WHAT YOU NEED TO DO:
Whenever a line in the material below contains "under", copy that line.
====== SOURCE MATERIAL
Computed values

LAK on r2SCAN geometries gives a Ga atom (bonded to 4 O at 1.84 to 1.87 Å) in a-InGaZnO4 cooled at a rate of 270 × 10¹² K/s (defect-free, melt-quenched sample 7) (remark: such values missed their lab check; a learned potential made the glass) a C_Q(⁷¹Ga) of 20.0 MHz.
HISS gives interstitial H near the interface of monoclinic HfO2(001) on amorphous SiO2 (6.3 Å into the amorphous SiO2 from interface 1, bonded to 1 O at charge +1, bonded to 1 Si at charge -1) (remark: one site in one model; shallow levels aren't counted; its depth differs with its charge) a lowest-energy charge state with the Fermi level at the valence-band maximum of monoclinic HfO2 of 1 e and a lowest-energy charge state with EF at the CBM of monoclinic HfO2 of -1 e.
PBEsol predicts that Gd-doped wurtzite Al0.67Sc0.33N with Gd on 8.33% of cation sites (0 GPa, Al28Sc16Gd4N48 quasirandom supercell, single configuration, one polar domain) (remark: the same calculation in r2SCAN+rVV10 missed its lab check) has a d33 of 32.3 pm/V, a d31 of -12.1 pm/V, a d15 of -3.3 pm/V and an effective d33,f of a film clamped by its substrate, along c of 14.90 pm/V.
r2SCAN gives O interstitial in 1:2:1 (In:Ga:Zn) amorphous In-Ga-Zn oxide (at a site where it rests at charge 0 as a peroxide ion, with O bonded to Ga at 1.91 Å, Zn at 1.94 Å, and O bonded to Ga at 1.87 Å, Fermi level at the conduction band minimum, against ½O2) (remark: a learned potential made the glass; not checked against measurements, and a related check on crystals missed; a single hole may be bound too weakly; one site in one model) an E^f (q = -1) of -0.24 eV.
PBE0-D3(BJ)//ωB97X-D3(BJ) gives the gas-phase dissociation GeFI3 → GeI3 + F (remark: not checked against measurements) a BDE at 0 K of 4.59 eV.
r2SCAN+rVV10 predicts that the band of the antisymmetric Si-Cl stretch of Cl bonded to Si (mixed with the skeletal bend at Si bonded to C, two Cl and O; one mode per cell) at the reacting site after the step O-H* + Si(nPr)Cl3 → O-Si(nPr)Cl2* + HCl on amorphous SiO2 with 4.1 OH per nm² (1.5 nm² cell) (remark: not checked against measurements; one small patch, and a learned potential made the glass; the product may have lower forms) has an IIR per cell (E ⊥ surface) of 53 km/mol.
ωB97M-V//ωB97X-D3(BJ) gives the gas-phase dissociative ionization e⁻ + Se(OMe) → Se⁺ + OCH3 + 2 e⁻ (remark: not checked against measurements) a 0 K thermochemical threshold energy of 12.05 eV.
r2SCAN predicts that an O atom (bonded to 1 In, 1 Ga and 2 Zn; to 1 Ga and 2 Zn without the defect; 2.64 Å from the defect) at interstitial H (charge -1; as H on metal; nearest metals Zn at 1.8 Å, In at 1.8 Å, Zn at 3.0 Å, Ga at 3.0 Å and In at 3.0 Å) in amorphous phase of In-Ga-Zn-O with 2:1:2 cation stoichiometry (remark: such values missed their lab check; a learned potential made the glass; usually not the lowest form at this charge; includes a lasting rearrangement of the glass; the sign means little, as η is near 1) has a C_Q (e²qQ/h) of ¹⁷O of 3.90 MHz and a quadrupolar asymmetry parameter ηQ of 0.92.
r2SCAN+rVV10 predicts that one NH3 molecule in trigonally bonded (sp²) a-BN (lowest-energy interstitial site of one cell, centre 2.07 Å from the nearest pristine host atom, shortest contact with the host N···B 1.62 Å) (remark: not checked against measurements; the glass is a bond-switching model; for the intact gas, which may also react with the glass) has a solution energy E_sol (gas-phase reference, negative = bound) of -1.44 eV and a zero-point energy (ZPE) contribution to the energy of solution of 0.18 eV.
r2SCAN on r2SCAN+rVV10 geometries gives a t-ZrO2 (101) slab in vacuum (P42/nmc, 5 cation layers) (O exchanged for NH on both surfaces at 4 per 45 Å² each, indexed to lattice parameters 3.6, 3.6 and 5.2 Å) (remark: not checked against measurements; sensitive to the arrangement of H) an absolute electrostatic potential energy difference between the vacuum regions on either side of the slab of 0.01 eV.
HSE06 gives a Tc_Si center in zinc blende SiGe [F-43m, #216] (chemically ordered alloy, total spin moment of 1 μ_B in the 0 charge state and 0 μ_B in the -1 charge state) (remark: such values missed their lab check) a spectral width of the emission at T = 0 K (e⁻ capture, initial q = 0) of 0.09 eV and a photoluminescence linewidth at 0 K for recombination of a valence-band hole with the defect in charge state -1 of 0.09 eV.
optB88-vdW//rev-vdW-DF2 gives CH2CH* on the Si-terminated hexagonal MoSi2(10-11) surface (remark: the same calculation in rev-vdW-DF2 missed its lab check) an energy of formation from CH4(g) and H2(g) of 1.49 eV.
RPBE//rev-vdW-DF2 predicts that the reaction Si2Cl6* → 2 SiCl3* on Ni/Si-terminated NiSi(111) precovered with 2.6 Si per nm² (1.16 nm² surface supercell) (remark: only an estimate, as no saddle converged) has a transition-state energy relative to the gas-phase reactant of 1.95 eV.
ωB97M-V//ωB97X-D3(BJ) gives TeO → Te + O (gas phase) (remark: not checked against measurements) a BDE at 0 K of 3.57 eV.
LAK ΔSCF on r2SCAN geometries gives a Hf atom (bonded to 5 O at 1.94 to 2.14 Å; 2.0 Å from the defect's centre; 3.2 Å into the monoclinic HfO2(010) from the electrode's outer plane) at an O vacancy (2.0 Å into the monoclinic HfO2(010) from the electrode's outer plane) in a stack of stack of HfO2 (monoclinic, (010) orientation) between TiN(001) electrodes with its oxygen content raised by 3.7 atoms/nm² (remark: atoms' shifts narrowly missed their lab check; one small model of the interface; includes a wider rearrangement of the stack; atoms move off their sites; the defect has rebonded away from its first site; without the defect, a final state screened by an electron from the metal, up to 1 eV under the poorly screened one; a final state screened by an electron from the metal, up to 1 eV under the poorly screened one; the frozen core made Hf's shifts 21% too large in test molecules) a Hf 4f chemical shift relative to the same atom in the absence of the defect of -0.23 eV.
rev-vdW-DF2 predicts that solid Cr(C8H10)(CO)3 (C8H10 has SMILES Cc1cccc(C)c1) (molecular crystal, space group P21/m, 2 formula units per primitive cell) (remark: this method missed its lab check on differences between like compounds; this functional's sublimation energies depend on the pseudopotentials) has an energy of sublimation in the static-lattice approximation of 106.4 kJ mol⁻¹, an enthalpy change on sublimation at 298 K of 100.4 kJ mol⁻¹, an E(unrelaxed isolated molecule) − E(crystal per molecule) of 109.1 kJ mol⁻¹ and a ΔE_relax (isolated molecule, crystal geometry → optimized geometry) of -2.7 kJ mol⁻¹.
HSE06 predicts that interstitial H near the interface of SiO2 on Si(001) under 1.5% biaxial tension (on the a-SiO2 side, 5.5 Å from interface 1, bonds: 1 O at charge +1, 1 Si at charge -1) (remark: one site in one model; one charge is only metastable; this method missed its lab check) has a Fermi energy relative to the Si VBM at which charge states +1 and 0 are equally stable of 1.55 eV, a trap depth below the Si conduction band, +1/0 transition of -0.68 eV, an ε(+1/0) − E_VBM, a-SiO2 of 5.43 eV and a depth of the (+1/0) defect level below the conduction band edge of amorphous SiO2 of 2.04 eV.
r2SCAN + a Boltzmann size-effect model gives CrB-type calcium monosilicide [Cmcm, #63] ((101) single crystal, in-plane transport perpendicular to [10-1], fully diffuse surface scattering (p = 0)) (remark: not checked against measurements; its bulk resistivity comes from a calculation that missed its lab check) a resistivity at 295 K for a film thickness of 5 nm of 133 micro-ohm cm, a resistivity at 295 K for a film thickness of 10 nm of 99.5 micro-ohm cm and a resistivity at 295 K for a film thickness of 20 nm of 81.6 micro-ohm cm.
r2SCAN+rVV10 predicts that the etch step (*N)3Si(NH2) + HF(g) → (*N)2SiF(NH2) + *NH (HF breaking the Si-N back bond, with a neighbouring group of the surface as the proton's relay) on a-Si3N4 with 4.3 NH2/nm² and 4.3 NH/nm² (four-coordinate Si site, Si-N = 1.72/1.75/1.77/1.77 Å in the initial state, 1.77 Å bond dissociates, 1.16 nm² periodic cell) (remark: one patch of a glass that a learned potential made; one site of one small amorphous model; the surface is metastable, as it has a lower form) has a position of the slab's highest filled level prior to reaction, with the vacuum level set to zero of -4.52 eV and a lowest unoccupied level of the slab relative to the vacuum level before reaction of -0.78 eV.
LAK on r2SCAN geometries gives an In atom (bonded to 6 O; 2.92 Å from the defect) at interstitial H (charge -1; as H on metal; nearest metals In at 1.9 Å, In at 2.0 Å, In at 2.9 Å, In at 3.0 Å and In at 3.2 Å) in amorphous In2O3 (remark: such values missed their lab check, which had only other elements; a learned potential made the glass; usually not the lowest form at this charge; the sign means little, as η is near 1) a ¹¹⁵In C_Q of 158 MHz.
r2SCAN predicts that a Ga atom (bonded to 4 O; 3.83 Å from the defect) at an O vacancy holding one H (charge +1; as H on metal; the missing O was bonded to 3 Ga; nearest metals Ga at 2.0 Å, Ga at 2.2 Å, Ga at 2.7 Å, Ga at 3.0 Å and Ga at 3.3 Å) in amorphous InGaO_x (In/Ga = 1/5) (remark: such values missed their lab check; a learned potential made the glass; includes a lasting rearrangement of the glass) has a C_Q(⁷¹Ga) of -19.1 MHz and a quadrupolar asymmetry parameter ηQ of 0.20.
rev-vdW-DF2 predicts that Mo on W's site beside O on Se's site in free-standing monolayer 2H-WSe2 (remark: a lower bound, as the guest's own compounds aren't counted; not checked against measurements) has a formation energy of the neutral defect in the W-rich limit, with Mo and O chemical potentials taken from bcc Mo and gaseous O2 of -2.90 eV and a formation energy of the neutral defect in the Se-rich limit, with Mo and O chemical potentials taken from bcc Mo and gaseous O2 of -3.64 eV.
PBE0-D3(BJ)/SMD//B3LYP-D4 gives the breaking of the Si-N bond of the SiN_x model cluster Si(NHSiH3)(NH2)2-NH2 by the HF/H3O⁺ pair in water (3 additional explicit water molecules, 1 M preassociated etchant, associative pathway) (remark: this method missed its lab check; the change with temperature is unreliable; ωB97M-V's Si-N barriers are far below those from measured etch rates) a base-10 logarithm of the per-bond Eyring rate in s⁻¹ at 80 °C and a pre-associated etchant concentration of 1 mol L⁻¹ of 7.7.
rev-vdW-DF2 predicts that CH3OH adsorbed on Al-terminated Al3Ti(110) has a ΔZPE of adsorption of 0.04 eV, a net charge of the adsorbed species by Bader analysis of -0.13 e, an adsorption-induced work function change at a coverage of one adsorbate per 1.4 nm² of -0.54 eV and a wavenumber of the stiffest harmonic adsorbate mode of 3397 cm⁻¹.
============
EXERCISE RESULT:
LAK ΔSCF on r2SCAN geometries gives a Hf atom (bonded to 5 O at 1.94 to 2.14 Å; 2.0 Å from the defect's centre; 3.2 Å into the monoclinic HfO2(010) from the electrode's outer plane) at an O vacancy (2.0 Å into the monoclinic HfO2(010) from the electrode's outer plane) in a stack of stack of HfO2 (monoclinic, (010) orientation) between TiN(001) electrodes with its oxygen content raised by 3.7 atoms/nm² (remark: atoms' shifts narrowly missed their lab check; one small model of the interface; includes a wider rearrangement of the stack; atoms move off their sites; the defect has rebonded away from its first site; without the defect, a final state screened by an electron from the metal, up to 1 eV under the poorly screened one; a final state screened by an electron from the metal, up to 1 eV under the poorly screened one; the frozen core made Hf's shifts 21% too large in test molecules) a Hf 4f chemical shift relative to the same atom in the absence of the defect of -0.23 eV.
HSE06 predicts that interstitial H near the interface of SiO2 on Si(001) under 1.5% biaxial tension (on the a-SiO2 side, 5.5 Å from interface 1, bonds: 1 O at charge +1, 1 Si at charge -1) (remark: one site in one model; one charge is only metastable; this method missed its lab check) has a Fermi energy relative to the Si VBM at which charge states +1 and 0 are equally stable of 1.55 eV, a trap depth below the Si conduction band, +1/0 transition of -0.68 eV, an ε(+1/0) − E_VBM, a-SiO2 of 5.43 eV and a depth of the (+1/0) defect level below the conduction band edge of amorphous SiO2 of 2.04 eV.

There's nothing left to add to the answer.